About this exercise: In the entries below, find the line with "Zr 3.849 -13.938 1.011" and the line with "Mo 3.957 5.665 15.539". Reproduce those two lines and every line between them exactly, and nothing more.
=== Section Start ===
One Cd vacancy (Cd6In28P28Se7, charge -1, atomic moments summing to 0.6 μB), loosely relaxed in r2SCAN:
69
Lattice="-8.3894 -7.2655 0 2.0974 -10.8982 0 0 -2.4218 17.2683" pbc="T T T"
P -6.287 -18.183 2.249
P -4.216 -14.548 2.48
P -6.294 -10.883 2.476
P -2.091 -10.909 2.478
P -4.194 -7.259 2.48
P 0.01 -7.287 2.478
P -2.082 -3.625 2.476
In -6.302 -15.858 3.301
In -4.205 -12.106 3.3
In 0.071 -12.052 3.291
In -2.104 -8.476 3.314
In -6.366 -8.41 3.293
In -4.197 -4.826 3.313
In 0.006 -4.849 3.311
P -6.29 -15.748 5.893
P -4.193 -12.109 5.888
P 0.01 -12.1 5.886
P -6.295 -8.47 5.888
P -2.094 -8.476 5.903
P -4.19 -4.838 5.901
P 0.002 -4.843 5.899
In -4.192 -16.956 6.745
In -6.287 -13.329 6.73
In -2.086 -13.313 6.731
In -4.196 -9.688 6.732
In -2.093 -6.057 6.747
In 0.005 -2.419 6.742
In 0.008 -9.691 6.751
P -4.193 -16.953 9.323
P -6.291 -13.318 9.311
P -2.092 -13.318 9.313
P -4.195 -9.693 9.315
P 0.006 -9.68 9.33
P -2.103 -6.054 9.326
P 0.001 -2.42 9.318
In -6.285 -18.171 10.184
In -4.189 -14.533 10.163
In -6.29 -10.903 10.176
In -2.086 -10.903 10.171
In -4.195 -7.28 10.176
In 0.005 -7.26 10.175
In -2.089 -3.635 10.179
P -6.294 -18.179 12.749
P -4.195 -14.53 12.737
P -6.304 -10.894 12.742
P -2.092 -10.903 12.744
P 0.002 -7.257 12.749
P -2.091 -3.63 12.742
P -4.204 -7.273 12.751
In -6.29 -15.764 13.554
In -2.083 -15.746 13.557
In -4.201 -12.105 13.555
In -0.004 -12.118 13.642
In -6.286 -8.485 13.648
In -2.091 -8.483 13.558
In 0.004 -4.854 13.643
Se -2.121 -15.768 16.173
Se -6.307 -15.72 16.169
Se 0.206 -12.244 16.204
Se -4.169 -12.099 16.17
Se -6.516 -8.604 16.214
Se -2.092 -8.47 16.176
Se 0.004 -4.592 16.204
Cd -4.214 -17.083 17.207
Cd -1.992 -13.273 17.202
Cd -6.388 -13.248 17.2
Cd -0.003 -9.833 17.203
Cd -4.304 -9.613 17.205
Cd -1.981 -5.991 17.2

N 2.596 -12.312 2.322
N -7.214 -9.038 2.331
N 2.584 -9.021 2.319
N -7.205 -5.752 2.324
N 2.546 -5.75 2.312
N -0.047 -17.234 2.435
N -0.022 -13.951 2.444
N -9.858 -10.664 2.443
N -0.024 -10.666 2.438
N -0.066 -7.402 2.448
N -0.069 -4.107 2.444
N -4.868 -14.033 2.792
N -4.946 -17.239 2.973
N -4.935 -10.653 2.999
N 4.855 -10.668 2.96
N -4.938 -7.389 2.966
N -4.94 -4.109 2.964
N -2.317 -18.869 3.083
N -2.296 -15.587 3.092
N -2.314 -9.031 3.089
N -2.323 -5.748 3.091
N -2.325 -2.462 3.087
N -2.193 -12.269 3.201
Zr -7.181 -13.952 3.832
Zr -7.129 -10.669 3.813
Zr 2.639 -10.665 3.805
Zr -7.151 -7.392 3.812
Zr 2.646 -7.384 3.813
Zr -7.156 -4.106 3.806
Zr -4.212 -18.883 4.057
Zr -4.163 -15.647 4.082
Zr -4.122 -12.249 4.072
Zr -4.207 -9.011 4.069
Zr -4.219 -5.744 4.064
Zr -4.223 -2.463 4.054
Zr -1.027 -13.933 4.424
Zr -10.838 -10.67 4.395
Zr -1.014 -10.683 4.396
Zr -10.828 -7.387 4.393
Zr -1.046 -7.39 4.406
Zr -1.064 -4.11 4.398
N -8.797 -13.955 5.095
N 1.023 -13.952 5.106
N -8.773 -10.681 5.098
N 1.027 -10.664 5.108
N -8.778 -7.392 5.101
N 1.017 -7.377 5.108
N -6.259 -15.558 5.157
N -6.263 -12.342 5.171
N -6.294 -9.032 5.216
N 3.503 -9.024 5.208
N -6.293 -5.747 5.213
N -6.296 -2.463 5.205
N -3.48 -17.229 5.589
N -3.475 -13.949 5.594
N -13.282 -10.669 5.607
N -3.491 -10.699 5.589
N -3.491 -7.389 5.623
N -3.486 -4.108 5.619
N -10.803 -12.31 5.708
N -10.797 -9.03 5.708
N -1.005 -9.026 5.719
N -10.793 -5.751 5.72
N -1.019 -5.745 5.724
N -0.977 -12.304 5.756
Zr -8.769 -15.589 6.429
Zr -8.76 -12.314 6.423
Zr 1.059 -12.309 6.416
Zr -8.74 -9.036 6.413
Zr 1.051 -9.022 6.425
Zr -8.746 -5.749 6.411
Zr -5.555 -13.953 6.735
Zr -5.58 -0.823 6.74
Zr -5.572 -17.244 6.765
Zr -5.57 -10.676 6.762
Zr -5.573 -7.395 6.761
Zr -5.579 -4.114 6.752
Zr -2.618 -15.596 7.015
Zr -12.433 -12.311 6.99
Zr -2.61 -12.318 7.027
Zr -12.419 -9.036 7.001
Zr -2.622 -9.029 7.012
Zr -2.642 -5.755 7.027
N -7.472 -17.231 7.725
N -7.471 -13.959 7.716
N -7.473 -10.683 7.722
N -7.477 -7.404 7.725
N -7.478 -4.109 7.723
N -7.475 -0.815 7.726
N -4.836 -15.598 7.839
N -4.838 -12.317 7.845
N -14.636 -9.027 7.841
N -4.839 -9.04 7.846
N -4.822 -2.458 7.81
N -4.845 -5.75 7.862
N -9.757 -15.592 8.378
N -9.753 -12.321 8.376
N -9.75 -9.039 8.372
N 0.05 -9.025 8.377
N -9.744 -5.747 8.383
N -9.758 -2.471 8.385
N -2.573 -13.959 8.497
N -12.38 -10.684 8.5
N -2.58 -10.667 8.491
N -12.371 -7.394 8.487
N -2.591 -7.383 8.516
N -12.421 -13.947 8.578
Zr -7.525 -15.593 9.217
Zr -7.528 -12.322 9.214
Zr -17.326 -9.03 9.236
Zr -7.539 -9.038 9.224
Zr -7.558 -5.767 9.196
Zr -7.575 -2.447 9.198
Zr -10.474 -17.236 9.476
Zr -10.474 -13.958 9.484
Zr -10.47 -10.669 9.467
Zr -0.68 -10.664 9.475
Zr -10.476 -7.392 9.473
Zr -10.484 -4.105 9.476
Zr -13.671 -12.302 9.747
Zr -3.859 -12.316 9.804
Zr -13.649 -9.038 9.804
Zr -3.853 -9.026 9.805
Zr -13.653 -5.759 9.802
Zr -3.886 -5.743 9.836
N -15.722 -12.315 10.411
N -5.906 -15.613 10.513
N -5.907 -12.32 10.51
N -15.698 -9.073 10.528
N -5.908 -9.032 10.512
N -5.936 -5.783 10.483
N -8.384 -17.242 10.619
N -8.381 -13.959 10.611
N -18.216 -10.67 10.614
N -8.391 -10.678 10.613
N -8.414 -7.405 10.613
N -8.364 -4.112 10.642

One interstitial N atom (N97Zr72, charge -2, atomic moments summing to 0.8 μB), relaxed in r2SCAN:
169
Lattice="-9.7969 -9.8461 0 9.7969 -9.8461 0 -9.7969 0 10.8171" pbc="T T T"
N -3.809 -10.47 0.131
N -1.368 -15.611 0.186
N -3.836 -14.063 0.207
N -1.387 -12.297 0.198
N -1.347 -8.98 0.177
N 8.4 -9.03 0.193
N -1.395 -5.727 0.19
N -1.388 -2.458 0.199
N 5.91 -10.671 0.307
N 5.906 -7.404 0.307
N -3.888 -7.329 0.307
N -3.885 -4.077 0.309
Zr -5.831 -13.886 1.042
Zr 3.849 -13.938 1.011
Zr -5.775 -10.724 1.011
Zr 3.847 -10.663 1.01
Zr -5.941 -7.38 1.014
Zr 3.845 -7.374 1.013
Zr 0.667 -15.584 1.348
Zr -9.099 -9.027 1.346
Zr 0.657 -9.037 1.344
Zr 0.686 -5.749 1.345
Zr 0.713 -2.463 1.334
Zr 0.682 -12.306 1.352
Zr -2.253 -17.202 1.584
Zr -2.289 -13.861 1.612
N -4.025 -12.389 1.612
Zr -2.342 -10.759 1.593
Zr -2.25 -7.415 1.58
Zr -2.243 -4.108 1.585
Zr -2.243 -0.817 1.581
N -7.167 -12.309 2.295
N 2.584 -12.311 2.319
N -7.219 -9 2.328
N 2.573 -9.047 2.319

Mo 5.371 0.76 14.584
Mo 8.792 0.752 14.577
Mo 0.778 5.638 15.36
Mo 3.957 5.665 15.539
Mo 10.196 5.662 15.523
Mo 7.079 5.673 15.611
Mo 2.359 3.538 16.139
Mo 11.796 3.537 16.135
Mo 5.513 3.534 16.182
Mo 8.638 3.535 16.178
Mo 0.776 1.394 16.769
Mo 3.915 1.412 16.824
Mo 7.074 1.421 16.841
Mo 10.238 1.41 16.814
Mo 2.343 6.372 17.522
Mo 11.811 6.373 17.512
Mo 5.498 6.375 17.561
Mo 8.654 6.376 17.552
Mo 0.777 4.231 18.214
Mo 3.926 4.232 18.27
Mo 7.075 4.231 18.302
Mo 10.228 4.232 18.255
Mo 2.348 2.128 18.927
Mo 11.802 2.126 18.922
Mo 5.496 2.124 18.962
Mo 8.65 2.124 18.955
Mo 0.777 0.013 19.613
Mo 10.227 0.016 19.648
Mo 3.92 0.018 19.664
Mo 7.071 0.017 19.689
Mo 2.35 4.957 20.349
Mo 11.803 4.957 20.335
Mo 5.499 4.951 20.384
Mo 8.65 4.952 20.374
Mo 0.772 2.847 20.998
Mo 10.222 2.844 21.029
Mo 3.921 2.844 21.055
Mo 7.07 2.844 21.087
Mo 2.352 0.707 21.746
Mo 11.799 0.704 21.731
Mo 5.498 0.705 21.791
Mo 8.637 0.703 21.774
Mo 0.774 5.663 22.453
Mo 3.923 5.672 22.496
Mo 7.07 5.676 22.535
Mo 10.222 5.665 22.476
Mo 2.329 3.543 23.122
Mo 11.813 3.535 23.104
Mo 5.491 3.534 23.164
Mo 8.662 3.535 23.151
Mo 0.768 1.392 23.712
Mo 10.24 1.401 23.743
Mo 3.871 1.413 23.823
Mo 7.08 1.427 23.919

A periodic cell (146 Mo and 1 O atoms), relaxed in r2SCAN with the first 21 atoms held:
147
Lattice="12.6031 0 0 0 7.0453 0 0 0 26.1918" pbc="T T T"
Mo 9.452 1.679 0
Mo 4.401 1.765 0.131
Mo 6.965 1.769 0.29
Mo 2.405 4.184 1.033
Mo 5.536 4.225 1.046
Mo 8.645 4.182 1.039
Mo 11.814 4.15 1.012
Mo 0.781 6.439 1.406
Mo 10.29 6.401 1.434
Mo 7.126 6.347 1.508
Mo 3.927 6.376 1.476
Mo 11.779 6.347 24.684
Mo 2.375 6.376 24.716
Mo 5.52 6.439 24.786
Mo 8.614 6.401 24.758
Mo 0.765 4.225 25.146
Mo 3.897 4.184 25.158
Mo 7.091 4.15 25.18
Mo 10.26 4.182 25.152
Mo 11.94 1.769 25.902
Mo 1.901 1.765 26.061
Mo 11.816 1.427 2.276
Mo 2.424 1.415 2.365
Mo 5.53 1.393 2.478
Mo 8.664 1.401 2.451
Mo 0.809 3.536 3.029
Mo 10.241 3.538 3.048
Mo 3.973 3.542 3.063
Mo 7.095 3.536 3.088
Mo 2.373 5.674 3.688
Mo 5.529 5.665 3.732
Mo 8.682 5.665 3.724
Mo 11.829 5.679 3.664
Mo 0.794 0.708 4.4
Mo 3.943 0.708 4.437
Mo 10.261 0.705 4.428
Mo 7.106 0.706 4.462
Mo 2.369 2.847 5.127
Mo 11.823 2.846 5.115
Mo 5.525 2.849 5.181
Mo 8.678 2.845 5.178
Mo 0.792 4.955 5.808
Mo 3.947 4.961 5.832
Mo 10.251 4.953 5.828
Mo 7.104 4.959 5.856
Mo 2.363 0.02 6.519
Mo 11.816 0.021 6.51
Mo 5.529 0.02 6.554
Mo 8.682 0.013 6.57
Mo 0.786 2.128 7.229
Mo 3.945 2.128 7.248
Mo 7.101 2.128 7.271
Mo 10.245 2.129 7.254
Mo 2.366 4.235 7.899
Mo 5.524 4.236 7.946
Mo 11.82 4.235 7.912
Mo 8.675 4.232 7.969
Mo 0.785 6.379 8.631
Mo 3.945 6.382 8.649
Mo 7.104 6.376 8.68
Mo 10.237 6.373 8.66
Mo 2.361 1.426 9.357
Mo 5.529 1.415 9.386
Mo 8.671 1.396 9.415
Mo 11.806 1.414 9.361
Mo 0.797 3.539 10.01
Mo 3.923 3.54 10.022
Mo 10.249 3.539 10.044
Mo 7.084 3.54 10.057
Mo 2.362 5.678 10.584
Mo 5.484 5.665 10.673
Mo 11.842 5.67 10.651
Mo 8.67 5.64 10.825
Mo 0.649 0.766 11.606
Mo 4.076 0.755 11.624
Mo 7.134 0.641 11.69
Mo 10.191 0.647 11.672
Mo 2.358 2.919 12.044
Mo 11.831 2.904 12.046
Mo 5.491 2.909 12.057
Mo 8.666 2.917 12.083
O 2.352 6.791 12.451
Mo 0.969 5.207 12.862
Mo 3.708 5.206 12.9
Mo 11.133 5.38 13.138
Mo 6.146 5.385 13.166
Mo 8.642 5.278 13.407
Mo 0.754 2.857 14.126
Mo 3.961 2.853 14.137
Mo 7.107 2.856 14.148
Mo 10.208 2.857 14.145
Mo 11.821 0.658 14.549
Mo 2.357 0.629 14.566
Mo 5.5 0.667 14.569
Mo 8.657 0.698 14.591
Mo 0.727 5.611 15.422
Mo 3.998 5.613 15.448
Mo 7.094 5.651 15.588
Mo 10.216 5.651 15.573
Mo 2.356 3.521 16.136
Mo 5.528 3.498 16.172
Mo 8.652 3.51 16.194
Mo 11.784 3.502 16.153
Mo 0.79 1.363 16.773
Mo 3.923 1.363 16.794
Mo 7.075 1.383 16.843
Mo 10.233 1.383 16.825
Mo 2.358 6.337 17.506
Mo 11.815 6.344 17.528
Mo 5.5 6.34 17.554
Mo 8.654 6.345 17.569
Mo 0.783 4.201 18.221
Mo 3.931 4.201 18.243
Mo 7.078 4.202 18.298
Mo 10.228 4.203 18.273
Mo 2.355 2.101 18.916
Mo 11.804 2.098 18.927
Mo 5.5 2.098 18.952
Mo 8.647 2.096 18.961
Mo 0.785 7.038 19.613
Mo 3.928 7.037 19.641
Mo 7.066 7.04 19.689
Mo 10.226 7.039 19.655
Mo 2.356 4.934 20.343
Mo 11.808 4.935 20.341
Mo 5.498 4.928 20.378
Mo 8.649 4.931 20.378
Mo 0.777 2.828 21.003
Mo 3.924 2.825 21.046
Mo 10.224 2.827 21.038
Mo 7.069 2.826 21.086
Mo 2.357 0.691 21.742
Mo 11.802 0.687 21.735
Mo 5.498 0.689 21.787
Mo 8.637 0.685 21.778
Mo 0.778 5.65 22.452
Mo 3.924 5.66 22.488
Mo 7.069 5.664 22.532
Mo 10.223 5.651 22.48
Mo 2.331 3.532 23.122
Mo 11.816 3.522 23.108
Mo 5.489 3.523 23.162
Mo 8.663 3.522 23.155
Mo 0.772 1.383 23.712
Mo 10.242 1.393 23.745
Mo 3.871 1.404 23.822
Mo 7.078 1.419 23.918

A periodic cell (146 Mo and 1 O atoms), relaxed in r2SCAN with the first 21 atoms held:
147
Lattice="12.6031 0 0 0 7.0453 0 0 0 26.1918" pbc="T T T"
Mo 9.452 1.679 0
Mo 4.401 1.765 0.131
Mo 6.965 1.769 0.29
Mo 2.405 4.184 1.033
Mo 5.536 4.225 1.046
Mo 8.645 4.182 1.039
Mo 11.814 4.15 1.012
Mo 0.781 6.439 1.406
Mo 10.29 6.401 1.434
Mo 7.126 6.347 1.508
Mo 3.927 6.376 1.476
Mo 11.779 6.347 24.684
Mo 2.375 6.376 24.716
Mo 5.52 6.439 24.786
Mo 8.614 6.401 24.758
Mo 0.765 4.225 25.146
Mo 3.897 4.184 25.158
Mo 7.091 4.15 25.18
Mo 10.26 4.182 25.152
Mo 11.94 1.769 25.902
Mo 1.901 1.765 26.061
Mo 11.819 1.424 2.269
Mo 2.429 1.414 2.368
Mo 5.532 1.39 2.48
Mo 8.662 1.399 2.45
Mo 0.814 3.533 3.026
Mo 10.242 3.532 3.039
Mo 3.977 3.543 3.07
Mo 7.094 3.535 3.088
Mo 2.379 5.673 3.69
Mo 5.529 5.663 3.741
Mo 8.682 5.662 3.712
Mo 11.835 5.674 3.657
Mo 0.803 0.703 4.399
Mo 3.949 0.707 4.445
Mo 10.264 0.698 4.418
Mo 7.103 0.705 4.462
Mo 2.377 2.846 5.135
Mo 11.83 2.84 5.1
Mo 5.525 2.847 5.19
Mo 8.677 2.845 5.164
Mo 0.804 4.947 5.805
Mo 10.254 4.947 5.814
Mo 3.952 4.957 5.846
Mo 7.102 4.958 5.859
Mo 2.374 0.015 6.52
Mo 8.68 0.012 6.539
Mo 11.831 0.013 6.5
Mo 5.523 0.014 6.582
Mo 0.801 2.121 7.223
Mo 10.251 2.119 7.232
Mo 3.945 2.128 7.261
Mo 7.101 2.127 7.27
Mo 2.373 4.241 7.927
Mo 8.679 4.241 7.943
Mo 11.828 4.224 7.882
Mo 5.525 4.234 7.979
Mo 0.802 6.369 8.622
Mo 10.245 6.369 8.631
Mo 3.959 6.373 8.688
Mo 7.088 6.374 8.698
Mo 2.357 1.411 9.341
Mo 11.825 1.413 9.338
Mo 5.521 1.41 9.409
Mo 8.688 1.41 9.354
Mo 0.775 3.537 10
Mo 3.926 3.544 10.044
Mo 10.266 3.535 10.009
Mo 7.111 3.545 10.051
Mo 11.822 5.677 10.591
Mo 2.341 5.678 10.703
Mo 8.708 5.676 10.725
Mo 5.519 5.626 10.798
Mo 0.792 0.711 11.585
Mo 3.873 0.686 11.613
Mo 7.173 0.682 11.621
Mo 10.248 0.701 11.6
Mo 2.319 2.847 12.029
Mo 8.717 2.843 12.038
Mo 5.516 2.97 12.044
Mo 11.824 2.849 12.051
O 5.521 6.868 12.567
Mo 0.509 5.316 12.863
Mo 10.577 5.299 12.902
Mo 2.936 5.212 13.202
Mo 8.14 5.21 13.227
Mo 5.53 5.067 13.555
Mo 3.967 2.787 14.144
Mo 7.062 2.784 14.148
Mo 0.811 2.897 14.117
Mo 10.209 2.881 14.127
Mo 2.313 0.638 14.54
Mo 11.813 0.602 14.498
Mo 8.705 0.642 14.556
Mo 5.508 0.7 14.668
Mo 0.814 5.634 15.424
Mo 10.191 5.634 15.448
Mo 3.943 5.647 15.576
Mo 7.077 5.646 15.586
Mo 11.805 3.515 16.122
Mo 2.378 3.503 16.152
Mo 5.507 3.492 16.219
Mo 8.631 3.499 16.165
Mo 0.777 1.381 16.77
Mo 3.934 1.374 16.835
Mo 7.075 1.372 16.844
Mo 10.228 1.378 16.787
Mo 2.34 6.344 17.536
Mo 11.806 6.346 17.502
Mo 5.505 6.334 17.584
Mo 8.668 6.34 17.55
Mo 0.775 4.21 18.221
Mo 10.232 4.209 18.233
Mo 3.929 4.201 18.286
Mo 7.082 4.197 18.299
Mo 2.346 2.103 18.934
Mo 8.656 2.099 18.949
Mo 11.801 2.106 18.907
Mo 5.503 2.092 18.98
Mo 0.772 7.042 19.613
Mo 10.226 7.04 19.628
Mo 3.925 7.039 19.672
Mo 7.08 7.037 19.69
Mo 11.802 4.936 20.33
Mo 2.349 4.936 20.357
Mo 5.504 4.927 20.394
Mo 8.655 4.93 20.372
Mo 0.77 2.83 21.001
Mo 10.224 2.828 21.02
Mo 3.922 2.826 21.066
Mo 7.076 2.825 21.091
Mo 11.8 0.691 21.727
Mo 2.354 0.691 21.752
Mo 5.502 0.687 21.797
Mo 8.642 0.687 21.772
Mo 0.774 5.651 22.45
Mo 3.925 5.657 22.501
Mo 7.075 5.663 22.534
Mo 10.224 5.653 22.468
Mo 2.328 3.53 23.128
Mo 11.813 3.525 23.104
Mo 5.492 3.519 23.171
Mo 8.666 3.523 23.151
Mo 0.767 1.383 23.712
Mo 10.243 1.392 23.74
Mo 3.871 1.403 23.826
Mo 7.083 1.418 23.919

A periodic cell (145 Mo and 1 O atoms), relaxed in r2SCAN with the first 21 atoms held:
146
Lattice="12.6031 0 0 0 7.0453 0 0 0 26.1918" pbc="T T T"
Mo 9.452 1.679 0
Mo 4.401 1.765 0.131
Mo 6.965 1.769 0.29
Mo 2.405 4.184 1.033
Mo 5.536 4.225 1.046
Mo 8.645 4.182 1.039
Mo 11.814 4.15 1.012
Mo 0.781 6.439 1.406
Mo 10.29 6.401 1.434
Mo 7.126 6.347 1.508
Mo 3.927 6.376 1.476
Mo 11.779 6.347 24.684
Mo 2.375 6.376 24.716
Mo 5.52 6.439 24.786
Mo 8.614 6.401 24.758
=== Section End ===
Answer below:
Zr 3.849 -13.938 1.011
Zr -5.775 -10.724 1.011
Zr 3.847 -10.663 1.01
Zr -5.941 -7.38 1.014
Zr 3.845 -7.374 1.013
Zr 0.667 -15.584 1.348
Zr -9.099 -9.027 1.346
Zr 0.657 -9.037 1.344
Zr 0.686 -5.749 1.345
Zr 0.713 -2.463 1.334
Zr 0.682 -12.306 1.352
Zr -2.253 -17.202 1.584
Zr -2.289 -13.861 1.612
N -4.025 -12.389 1.612
Zr -2.342 -10.759 1.593
Zr -2.25 -7.415 1.58
Zr -2.243 -4.108 1.585
Zr -2.243 -0.817 1.581
N -7.167 -12.309 2.295
N 2.584 -12.311 2.319
N -7.219 -9 2.328
N 2.573 -9.047 2.319

Mo 5.371 0.76 14.584
Mo 8.792 0.752 14.577
Mo 0.778 5.638 15.36
Mo 3.957 5.665 15.539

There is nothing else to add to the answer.